Exercise details
After locating the line that contains "[HSE06 hybrid DFT] GdPdAl" in the records below, write out exactly that line and each line after it through the one that contains "[PET-OMat-S (machine-learned potential)]", and nothing else.

Data for the task
Computed values

[DFT-LDA] La2P [I4/mmm]: V/N = 26.2 Å3/atom
[DFT-LDA] trirutile Ta2VO6, (001) plane strained biaxially by +3%, remaining dimensions unchanged (remark: not the ground state): largest local spin magnetic moment μ_spin = 2.413 μB
[DFT (PBEsol)] Ba2ScFeO6 [P4/mmm], up-up-down spin configuration (remark: doubtful): total energy with respect to the ferromagnetically initialised state = 54.66 meV per Fe atom
[CHGNet 0.3.0 (machine-learned potential)] PbV2O6 [P-31m]: VRH shear modulus G = 18.83 GPa, isotropic Young's modulus in the Voigt–Reuss–Hill (VRH) scheme = 53.39 GPa, C11 = 176.4 GPa, C12 = 125.7 GPa, C13 = 85.76 GPa, C33 = 103.7 GPa
[HSE06 hybrid DFT] ZrVMo2N4 [P2/m], ordered P2/m structure with 67% unlike-atom pairs: near-Fermi-level density of states (DOS, window half-width ≈ 0.4 eV) = 0.355 states/eV per atom
[r2SCAN meta-GGA] EuNiSnGe2 [I4mm], constrained to the CaNiSnGe2 lattice: net spin moment = 1.37 μB/atom
[OFR2] Li2NbO3 [Immm]: near-Fermi-level density of states (DOS, window half-width ≈ 0.2 eV) = 0.228 states/eV per atom
[DFT (PBEsol)] BaZrTi2O7 [C2]: E_f = -3.17 eV per atom
[MACE-MPA-0 (machine-learned potential)] ZrV3O6 [R-3]: VRH shear modulus G = 44.22 GPa, isotropic Young's modulus in the Voigt–Reuss–Hill (VRH) scheme = 118.4 GPa, C11 = 172.9 GPa, C12 = 88.08 GPa, C13 = 98.11 GPa, C33 = 193.1 GPa
[GFN1-xTB (tight binding)] Pb7Se3Te4 [R-3m], +0.8% strain applied along the [0001] axis: V/N = 28.3 Å3/atom
[r2SCAN meta-GGA] Zn4AlGaO7 [P6_3/mmc]: V/N = 11.0 Å3/atom
[PBEsol+DMFT] MnCo2Al [P4/mmm]: maximum long-time d-shell magnetic moment in the paramagnetic phase = 3.281 μB, largest instantaneous d-shell magnetic moment = 3.493 μB
[SevenNet-l3i5 (machine-learned potential)] PtPd3Ni4 [I4/mmm]: V/N = 13.4 Å3/atom
[r2SCAN meta-GGA] LaGaSn [P6/mmm] (remark: doubtful: it includes the strain energy of another functional's geometry): E_f = -0.61 eV per atom
[DFT (PBEsol)] BiMoN3 [Ama2], +2% uniaxial strain along [100], other dimensions held: computed lowest direct band-gap energy E_dir = 1.039 eV
[HSE06 hybrid DFT] CdHgSSe [P3m1]: computed lowest direct band-gap energy E_dir = 0.780 eV, hole eff. mass (directional harmonic avg.) = 0.209 m_e
[HSE06 hybrid DFT] GdPdAl [Pnma]: computed band-gap energy = 0.00 eV
[rVV10] Hf4Se5S3 [Pm], Pm order with 50% unlike pairs: computed lowest direct band-gap energy E_dir = 0.515 eV
[r2SCAN meta-GGA] KTiSe2 [C2/c]: E_f = -1.41 eV per atom
[HSE06 hybrid DFT] ordered Sc0.5In0.25Ga0.25N [Ima2], at 5 GPa: computed lowest direct band-gap energy E_dir = 3.257 eV
[PET-OMat-S (machine-learned potential)] Au3CuIn2 [P3m1]: V/N = 19.3 Å3/atom
[DFT (PBEsol)] V4Fe5Al [P4/mmm]: near-Fermi-level density of states (DOS, window half-width ≈ 0.2 eV) = 1.029 states/eV per atom, spin polarization near the Fermi level = 60.07 %, largest local spin magnetic moment μ_spin = 0.943 μB
[mBJ] CaS2 [C2/c] (remark: doubtful): electron effective mass m* = 0.38 m_e
[HSE06 hybrid DFT] Mg3LuTe4 [Cmmm] (remark: doubtful: it includes the strain energy of another functional's geometry): E_f = -1.02 eV per atom
[OFR2] Ag2HfSSe2 [C2/m]: hole eff. mass (directional harmonic avg.) = 0.790 m_e
[OFR2] NbHfB2 [Amm2]: near-Fermi-level density of states (DOS, window half-width ≈ 0.2 eV) = 0.344 states/eV per atom, mean carrier speed at the Fermi energy = 5.221 10⁵ m/s
[DFT (PBEsol)] Lu5TiZn6 [Immm]: longitudinal sound velocity vl (polycrystalline) = 3.761 km/s, isotropic aggregate VS = 2.073 km/s, Debye temperature from elastic constants = 256.9 K
[MACE-MPA-0 (machine-learned potential)] NbAlN [P4/nmm]: E_f = -0.70 eV per atom
[LAK] Cu4Ga3Sn3 [P3m1] (remark: doubtful: it includes the strain energy of another functional's geometry): E_f = 0.08 eV per atom
[r2SCAN meta-GGA] Sc3Sb2Te [C2/m], Immm site ordering: computed band-gap energy = 0.00 eV
[HSE06 hybrid DFT] BaMg2LaCu [P4/mmm]: computed band-gap energy = 0.00 eV
[HSE06 hybrid DFT] Ti3Te [Pm-3n]: lowest q = 0 optical phonon frequency ν_opt (minus sign if imaginary) = 101.6 cm⁻¹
Computed values

r²SCAN+rVV10 run on monoclinic TlSrZnBr₅ (C2/c) finished: Bader volume averaged over Tl sites = 34.6 Å³, Bader volume averaged over Sr sites = 19.5 Å³, Bader volume averaged over Zn sites = 13.9 Å³, Bader volume averaged over Br sites = 41.9 Å³
r²SCAN+rVV10 run on trigonal Cs₃Bi₂Cl₉ (P-3m1) finished: Bader volume averaged over Cs sites = 39.3 Å³, Bader volume averaged over Bi sites = 19.8 Å³, Bader volume averaged over Cl sites = 33.8 Å³
r²SCAN+rVV10 run on rhombohedral Rb₃La₃ZrSe₈ (R-3m) finished: Bader volume averaged over Rb sites = 29.0 Å³, Bader volume averaged over La sites = 22.4 Å³, Bader volume averaged over Zr sites = 14.0 Å³, Bader volume averaged over Se sites = 40.1 Å³
r²SCAN+rVV10 run on RbNaVTe3 (Cmcm) finished: Bader volume averaged over Rb sites = 32.8 Å³, Bader volume averaged over Na sites = 10.2 Å³, Bader volume averaged over V sites = 12.5 Å³, Bader volume averaged over Te sites = 53.2 Å³
r2SCAN meta-GGA run on MgAg6Au (P4/mmm) finished: Bader volume averaged over Mg sites = 6.2 Å³, Bader volume averaged over Ag sites = 18.8 Å³, Bader volume averaged over Au sites = 20.1 Å³
r2SCAN meta-GGA run on HfNbRu2 (P4/mmm) finished: Bader volume averaged over Hf sites = 12.5 Å³, Bader volume averaged over Nb sites = 13.8 Å³, Bader volume averaged over Ru sites = 19.4 Å³
r2SCAN meta-GGA run on tetragonal V₅Cr₄Al (P4/mmm) finished: Bader volume averaged over V sites = 12.0 Å³, Bader volume averaged over Cr sites = 14.1 Å³, Bader volume averaged over Al sites = 15.0 Å³
r2SCAN meta-GGA run on monoclinic Pd₅Pt₂Ga₃ (C2/m) finished: Bader volume averaged over Pd sites = 15.6 Å³, Bader volume averaged over Pt sites = 18.2 Å³, Bader volume averaged over Ga sites = 11.0 Å³
r2SCAN meta-GGA run on monoclinic Li₂PbSiSe₄ (Cm) finished: Bader volume averaged over Li sites = 4.0 Å³, Bader volume averaged over Pb sites = 26.9 Å³, Bader volume averaged over Si sites = 8.0 Å³, Bader volume averaged over Se sites = 36.7 Å³
r2SCAN meta-GGA run on trigonal Li₂TcF₆ (P-31m) finished: Bader volume averaged over Li sites = 2.9 Å³, Bader volume averaged over Tc sites = 10.3 Å³, Bader volume averaged over F sites = 12.9 Å³
r²SCAN+rVV10 run on monoclinic C₁₃H₉BrF₃N (P2₁/m) finished: Bader volume averaged over C sites = 8.9 Å³, Bader volume averaged over H sites = 6.3 Å³, Bader volume averaged over N sites = 14.9 Å³, Bader volume averaged over Br sites = 34.3 Å³, Bader volume averaged over F sites = 15.6 Å³
r²SCAN+rVV10 run on orthorhombic PtPS (Pbcn) finished: Bader volume averaged over Pt sites = 20.8 Å³, Bader volume averaged over P sites = 13.9 Å³, Bader volume averaged over S sites = 20.9 Å³
r²SCAN+rVV10 run on hexagonal Ba₂Sr₃Sb₃ (P6₃/mcm) finished: Bader volume averaged over Ba sites = 29.0 Å³, Bader volume averaged over Sr sites = 26.0 Å³, Bader volume averaged over Sb sites = 56.5 Å³
r2SCAN meta-GGA run on rhombohedral LaCoNi₂Ga₄ (R-3m) finished: Bader volume averaged over La sites = 23.8 Å³, Bader volume averaged over Co sites = 11.9 Å³, Bader volume averaged over Ni sites = 14.8 Å³, Bader volume averaged over Ga sites = 15.8 Å³
r2SCAN meta-GGA run on trigonal Er₂O₂S (P-3m1) finished: Bader volume averaged over Er sites = 13.2 Å³, Bader volume averaged over O sites = 13.5 Å³, Bader volume averaged over S sites = 25.6 Å³
r2SCAN meta-GGA run on hexagonal ScPtGe (P-62m) finished: Bader volume averaged over Sc sites = 10.5 Å³, Bader volume averaged over Pt sites = 24.1 Å³, Bader volume averaged over Ge sites = 17.4 Å³
r2SCAN meta-GGA run on tetragonal Sc₂Co₅AlB₂ (P4/mbm) finished: Bader volume averaged over Sc sites = 9.4 Å³, Bader volume averaged over Co sites = 13.7 Å³, Bader volume averaged over Al sites = 7.0 Å³, Bader volume averaged over B sites = 8.2 Å³
r2SCAN meta-GGA run on monoclinic Cu₃Au₂Ga₂ (C2/m) finished: Bader volume averaged over Cu sites = 11.9 Å³, Bader volume averaged over Au sites = 19.3 Å³, Bader volume averaged over Ga sites = 12.8 Å³
r²SCAN+rVV10 run on rhombohedral Fr₆SnBr₈ (R-3) finished: Bader volume averaged over Fr sites = 43.3 Å³, Bader volume averaged over Sn sites = 23.7 Å³, Bader volume averaged over Br sites = 43.2 Å³
r²SCAN+rVV10 run on monoclinic C₆H₆CuN₂O₄ (C2/c) finished: Bader volume averaged over Cu sites = 9.3 Å³, Bader volume averaged over C sites = 8.9 Å³, Bader volume averaged over O sites = 15.5 Å³, Bader volume averaged over N sites = 13.5 Å³, Bader volume averaged over H sites = 5.1 Å³
r2SCAN meta-GGA run on tetragonal MgAg₄Ga₂ (I4/mmm) finished: Bader volume averaged over Mg sites = 7.7 Å³, Bader volume averaged over Ag sites = 21.4 Å³, Bader volume averaged over Ga sites = 15.6 Å³
r²SCAN+rVV10 run on C13H17N3O4 (P-1) finished: Bader volume averaged over C sites = 8.1 Å³, Bader volume averaged over H sites = 5.6 Å³, Bader volume averaged over O sites = 17.8 Å³, Bader volume averaged over N sites = 10.3 Å³
r2SCAN meta-GGA run on monoclinic Ba₈Mn₃N₈ (C2/m) finished: Bader volume averaged over Ba sites = 27.7 Å³, Bader volume averaged over Mn sites = 20.3 Å³, Bader volume averaged over N sites = 18.2 Å³
r²SCAN+rVV10 run on tetragonal La₅P₄S (I4/mmm) finished: Bader volume averaged over La sites = 22.4 Å³, Bader volume averaged over P sites = 32.5 Å³, Bader volume averaged over S sites = 29.7 Å³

DFT results

With r²SCAN, we obtain for a neutral H interstitial in Ti2Au (I4/mmm) (27-atom cell) an electronic density of states near the Fermi level (within about 0.4 eV) of 0.743 states/eV per atom.

With PBEsol+D3(BJ), we obtain for SrBiO₃ (R3, rhombohedral) (remark: doubtful) an orientationally averaged effective hole mass (harmonic average) of 5.127 m₀.

Calculations on F_B in AlB2-type magnesium diboride (P6/mmm, hexagonal) (1 in 48) with PET-MAD-S 1.6 (machine-learned potential) yield a substitution energy of -1.75 eV.

Calculations on a (001)-oriented hafnium oxide surface (C2/m, monoclinic) (8.1 Å film) with TM (remark: doubtful: it includes the strain energy of another functional's geometry) yield a γ_surf of 1.56 J m-2.

With HLE17, we obtain for a two-dimensional crystal of InSbSe₃ (P3m1, trigonal) (3 layers) (remark: doubtful) an electron affinity (EA) of 5.59 eV.

Calculations on the (112̄0) surface of potassium hexafluoroiridate(V) (R3̄m, rhombohedral) (7.6 Å film) with HISS yield a maximum site-projected spin moment of 1.174 Bohr magnetons.

With GGA-PBEsol, we obtain for Ag₂HfS₂Te (C2/m, monoclinic) an orientationally averaged effective hole mass (harmonic average) of 0.304 m₀.

Calculations on the (110) surface of Ru2NiAl3 (P4/mmm) (4.2 Å film) with GGA-PBEsol yield a γ_surf of 2.45 J m-2.

Calculations on CaGa₂SnO₆ (R3̄, rhombohedral) with SevenNet-0 (machine-learned potential) yield a C44 of 31.53 GPa, a maximum phonon frequency at Γ (simulation cell) of 569.4 cm⁻¹, a Voigt-Reuss-Hill Poisson ratio ν_VRH of 0.299, a polycrystalline longitudinal sound velocity of 5.923 km/s, a polycrystalline shear wave velocity of 3.171 km/s and a Debye temperature derived from elastic moduli of 443.8 K.

Calculations on Al₁₂GeP₇As₂Sb₂ (P1, triclinic) (middle pair) with GGA-PBEsol (remark: doubtful: the reference from which the result counts may be unsound) yield a pair interaction energy (negative = attractive) of 0.105 eV.

With HSE, we obtain for a (112̄0)-oriented LuPtP surface (P6̄m2, hexagonal) (10.1 Å film) an electronic density of states near the Fermi level (within about 0.2 eV) of 0.265 states/eV per atom.

With r²SCAN, we obtain for a (110)-oriented VW₂Ge₃Si₃ surface (I4mm, tetragonal) (9.1 Å film) an average nearest-neighbour interatomic distance of 2.537 Å, a slab thickness between the outermost nuclei of 7.316 Å and a shortest interatomic distance of 2.448 Å.

With r²SCAN, we obtain for a neutral Cu vacancy in CuGaCl2I2 (P1) (36-atom cell) a maximum site-projected spin moment of 0.155 Bohr magnetons.

Calculations on a (100)-oriented Cs₅H₄Br surface (C2/m, monoclinic) (13.2 Å film) with r²SCAN yield an IP of 3.17 eV.

With SevenNet-l3i5 (machine-learned potential), we obtain for Pd_In× (14-fold site) in CaPd₆In₆ (C2/m, monoclinic) (26-atom cell, from the pure elements) a formation energy of 0.16 eV.

With GGA-PBEsol, we obtain for IrCuAl2 (Fm-3m) an electronic density of states near the Fermi level (within about 0.4 eV) of 0.374 states/eV per atom.

Calculations on the (101) surface of La4PdZn (P4/mcc) (9.3 Å film) with WC (remark: doubtful: it includes the strain energy of another functional's geometry) yield a γ_surf of 1.05 J m-2.

Calculations on Sn substituting for Fe in epsilon-FeSi (P213) (1 in 16) with GGA-PBEsol (remark: doubtful) yield a substitution energy of 3.85 eV.

With GGA-PBEsol, we obtain for a (112̄0)-oriented CdInPS surface (R3m, rhombohedral) (4.1 Å film) an electron affinity (EA) of 3.70 eV.

Calculations on Pb substituting for V in CaV2O5 (P21/m) (1 in 8) with PBEsol+DMFT yield a largest paramagnetic-state d-shell local moment at long times of 0.997 Bohr magnetons and a maximum instantaneous local moment of a d shell of 1.617 Bohr magnetons.

With r²SCAN, we obtain for a (101)-oriented MgPd₅Ag₄ surface (P4/mmm, tetragonal) (6.2 Å film) an electronic density of states near the Fermi level (within about 0.2 eV) of 0.370 states/eV per atom.

Calculations on V_Pd× (site 1 of 5) in Mn₃Pd₁₂Sb (P4/mmm, tetragonal) (32-atom cell, from the pure elements) with PET-OMat-S (machine-learned potential) yield a formation energy of 1.44 eV.

Calculations on HgZn2SSe2 (Pm) with HSE yield a calculated largest energy gap near the Fermi level of 1.280 eV and a calculated HOMO-LUMO energy gap ΔEHL of 1.280 eV.

With HSE, we obtain for a (112̄0)-oriented LaAuZnAs₂ surface (P3m1, trigonal) (8.6 Å film) a calculated electronic band gap of 1.04 eV.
DFT results

orthorhombic SrPdH$_{4}$ in Immm, no. 71 | DFT-PBEsol | mean electronic dielectric constant ε$_{∞}$: 5.864 | long-wavelength index of refraction (isotropic average): 2.421
tetragonal ordered Mg$_{0.4}$Hg$_{0.2}$Zn$_{0.4}$Se in I$\bar{4}$m2, no. 119 | DFT-PBEsol (remark: doubtful) | mean electronic dielectric constant ε$_{∞}$: 7.084 | long-wavelength index of refraction (isotropic average): 2.662
cubic Ca$_{4}$Ga$_{6}$O$_{13}$ in I$\bar{4}$3m, no. 217 | DFT-PBEsol | mean electronic dielectric constant ε$_{∞}$: 3.102 | long-wavelength index of refraction (isotropic average): 1.761 | birefringence Δn (n$_{e}$ − n$_{o}$): 0.000
BiPO4 in Cmcm | AM05 | mean electronic dielectric constant ε$_{∞}$: 4.200 | long-wavelength index of refraction (isotropic average): 2.049
tetragonal ordered SrSe$_{0.8}$Te$_{0.2}$ in I4/m, no. 87 | DFT-PBEsol | mean electronic dielectric constant ε$_{∞}$: 5.580 | long-wavelength index of refraction (isotropic average): 2.362 | birefringence Δn (n$_{e}$ − n$_{o}$): -0.001
monoclinic Mg$_{4}$ClF$_{7}$ in Pm, no. 6 | r2SCAN+D3(BJ) | mean electronic dielectric constant ε$_{∞}$: 1.982 | long-wavelength index of refraction (isotropic average): 1.408
triclinic ordered GeAl$_{0.5}$Ga$_{1.5}$O$_{4}$ in P1, no. 1 | DFT-PBEsol | mean electronic dielectric constant ε$_{∞}$: 3.751 | long-wavelength index of refraction (isotropic average): 1.937
15R-ZnS in R3m | EV93 | mean electronic dielectric constant ε$_{∞}$: 5.272 | long-wavelength index of refraction (isotropic average): 2.296 | birefringence Δn (n$_{e}$ − n$_{o}$): 0.018; vs lab value: ZnS (sphalerite, F-43m): electronic permittivity 5.2; ZnS (wurtzite, P63mc): size of the birefringence 0.02; ZnS (zincblende, F-43m): refractive index 2.26 (at 3000 nm)
orthorhombic Na$_{2}$LiZr$_{3}$Rh$_{3}$Sn$_{3}$ in Imm2, no. 44 | DFT-PBEsol | mean electronic dielectric constant ε$_{∞}$: 18.35 | long-wavelength index of refraction (isotropic average): 4.284
cubic Sr$_{2}$LuBiO$_{6}$ in Fm$\bar{3}$m, no. 225 | r2SCAN+D3(BJ) | mean electronic dielectric constant ε$_{∞}$: 4.233 | long-wavelength index of refraction (isotropic average): 2.057 | birefringence Δn (n$_{e}$ − n$_{o}$): 0.000
monoclinic GaSbO$_{4}$ in P2/c, no. 13 | AK13 | mean electronic dielectric constant ε$_{∞}$: 3.979 | long-wavelength index of refraction (isotropic average): 1.995
monoclinic MgZnSb$_{2}$O$_{7}$ in C2, no. 5 | DFT-r2SCAN | mean electronic dielectric constant ε$_{∞}$: 3.442 | long-wavelength index of refraction (isotropic average): 1.855
monoclinic ordered SrLaAgSe$_{1.5}$S$_{1.5}$ in Cm, no. 8 | r2SCAN+D3(BJ) | mean electronic dielectric constant ε$_{∞}$: 6.253 | long-wavelength index of refraction (isotropic average): 2.501
triclinic CdGaAlSTe$_{3}$ in P1, no. 1 | DFT-r2SCAN | mean electronic dielectric constant ε$_{∞}$: 7.068 | long-wavelength index of refraction (isotropic average): 2.659
Ca2ScTaO6 in Fm-3m | r2SCAN+D3(BJ)-ATM | mean electronic dielectric constant ε$_{∞}$: 4.303 | long-wavelength index of refraction (isotropic average): 2.074 | birefringence Δn (n$_{e}$ − n$_{o}$): 0.000
tetragonal LiCd$_{2}$AlO$_{4}$ in I$\bar{4}$2m, no. 121 | r2SCAN+D3(BJ)-ATM | mean electronic dielectric constant ε$_{∞}$: 3.678 | long-wavelength index of refraction (isotropic average): 1.918
Rb2HfBr4I2 in C2/m, +2.4% uniaxial strain along [010], other dimensions held | N12 | mean electronic dielectric constant ε$_{∞}$: 3.373 | long-wavelength index of refraction (isotropic average): 1.837
rhombohedral CsRb$_{2}$LaI$_{6}$ in R3, no. 146 | r2SCAN+D3(BJ) | mean electronic dielectric constant ε$_{∞}$: 2.801 | long-wavelength index of refraction (isotropic average): 1.673 | birefringence Δn (n$_{e}$ − n$_{o}$): 0.000
SiGe5P8 in Cc | DFT-r2SCAN (remark: doubtful) | mean electronic dielectric constant ε$_{∞}$: 13.63 | long-wavelength index of refraction (isotropic average): 3.692
ZrTiPt2Si2 in P-4m2, -1.6% biaxial strain in the (100) plane | DFT-PBEsol (remark: doubtful) | mean electronic dielectric constant ε$_{∞}$: 17.22 | long-wavelength index of refraction (isotropic average): 4.150
monoclinic Cu$_{3}$TaSe$_{2}$STe in Cm, no. 8 | r2SCAN+D3(BJ) | mean electronic dielectric constant ε$_{∞}$: 6.883 | long-wavelength index of refraction (isotropic average): 2.623
triclinic Lu$_{3}$InO$_{4}$F$_{4}$ in P1, no. 1 | DFT-PBEsol | mean electronic dielectric constant ε$_{∞}$: 3.488 | long-wavelength index of refraction (isotropic average): 1.868
PbB2ZrS6 in R-3 | DFT-PBEsol (remark: doubtful) | mean electronic dielectric constant ε$_{∞}$: 9.573 | long-wavelength index of refraction (isotropic average): 3.094
rhombohedral Lu$_{2}$C$_{3}$N$_{6}$ in R32, no. 155 | DFT-PBEsol | mean electronic dielectric constant ε$_{∞}$: 3.957 | long-wavelength index of refraction (isotropic average): 1.989 | birefringence Δn (n$_{e}$ − n$_{o}$): 0.652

Output for this exercise
[HSE06 hybrid DFT] GdPdAl [Pnma]: computed band-gap energy = 0.00 eV
[rVV10] Hf4Se5S3 [Pm], Pm order with 50% unlike pairs: computed lowest direct band-gap energy E_dir = 0.515 eV
[r2SCAN meta-GGA] KTiSe2 [C2/c]: E_f = -1.41 eV per atom
[HSE06 hybrid DFT] ordered Sc0.5In0.25Ga0.25N [Ima2], at 5 GPa: computed lowest direct band-gap energy E_dir = 3.257 eV
[PET-OMat-S (machine-learned potential)] Au3CuIn2 [P3m1]: V/N = 19.3 Å3/atom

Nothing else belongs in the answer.